_To do_. Please restate, word for word, each line from the one containing "Al-for-Ru substitution at" through the end of the entries below.

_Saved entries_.
Simulation summary

Ti substituting for Si at the coincidence interface of C54 TiSi2(001) with Si-terminated 3C-SiC(111), one antisite atom per 0.59 nm², matched at 3:7 surface cells, rotated by 10.7°, SiC strained by 1.6% and 1%, with a the shortest axis and c the longest by GGA-PBEsol (remark: the same calculation in r2SCAN missed its lab check; an idealized interface, with no sites tried inside the SiC; includes a transfer of charge that parted faces wouldn't have) -> Rice-Wang change in the work of separation per antisite atom (negative if embrittling) (antisite atom on the SiC fracture surface) 1.45 eV
Mo-for-Si substitution at the CSL interface of tetragonal MoSi₂(110) and WC-type TaN(0001) (N-terminated), Γ = 1/0.71 nm⁻² (antisite atoms), 4:9 surface-cell registry, azimuthal rotation 0.1°, TaN strained 2.8% and 2.5% by GGA-PBEsol (remark: the same calculation in r2SCAN missed its lab check; an idealized interface, with no sites tried inside the TaN; the fracture surfaces are metastable) -> Rice-Wang change in the work of separation per antisite atom (negative if embrittling) (antisite atom on the MoSi2 fracture surface) -0.35 eV
Al-for-Ru substitution at the CSL interface of RuAl(110) and 3C-SiC(111) (Si-terminated), Γ = 1/1.64 nm⁻² (antisite atoms), 13:20 surface-cell registry, azimuthal rotation 16.1°, SiC strained 0.8% and -1.3% by r²SCAN (remark: this method missed its lab check; an idealized interface, with no sites tried inside the SiC; the host has moments that may be an artifact) -> Rice-Wang change in the work of separation per antisite atom (negative if embrittling) (antisite atom on the RuAl fracture surface) -0.70 eV, change in the work of separation per area (antisite atom on the RuAl fracture surface) -0.07 J/m²
Co substituting for Si at the coincidence interface of Si-terminated CoSi2(111) with N-terminated WC-type TaN(0001), one antisite atom per 0.86 nm², matched at 7:12 surface cells, rotated by 10.9°, TaN strained by -2.2% and -2.2% by GGA-PBEsol (remark: the same calculation in r2SCAN missed its lab check; an idealized interface, with no sites tried inside the TaN; a lower structure may exist; the clean interface may be only metastable; the conductor would break within itself first; the fracture surfaces are metastable) -> Rice-Wang change in the work of separation per antisite atom (negative if embrittling) (antisite atom on the CoSi2 fracture surface) -0.71 eV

_Solution_.
Al-for-Ru substitution at the CSL interface of RuAl(110) and 3C-SiC(111) (Si-terminated), Γ = 1/1.64 nm⁻² (antisite atoms), 13:20 surface-cell registry, azimuthal rotation 16.1°, SiC strained 0.8% and -1.3% by r²SCAN (remark: this method missed its lab check; an idealized interface, with no sites tried inside the SiC; the host has moments that may be an artifact) -> Rice-Wang change in the work of separation per antisite atom (negative if embrittling) (antisite atom on the RuAl fracture surface) -0.70 eV, change in the work of separation per area (antisite atom on the RuAl fracture surface) -0.07 J/m²
Co substituting for Si at the coincidence interface of Si-terminated CoSi2(111) with N-terminated WC-type TaN(0001), one antisite atom per 0.86 nm², matched at 7:12 surface cells, rotated by 10.9°, TaN strained by -2.2% and -2.2% by GGA-PBEsol (remark: the same calculation in r2SCAN missed its lab check; an idealized interface, with no sites tried inside the TaN; a lower structure may exist; the clean interface may be only metastable; the conductor would break within itself first; the fracture surfaces are metastable) -> Rice-Wang change in the work of separation per antisite atom (negative if embrittling) (antisite atom on the CoSi2 fracture surface) -0.71 eV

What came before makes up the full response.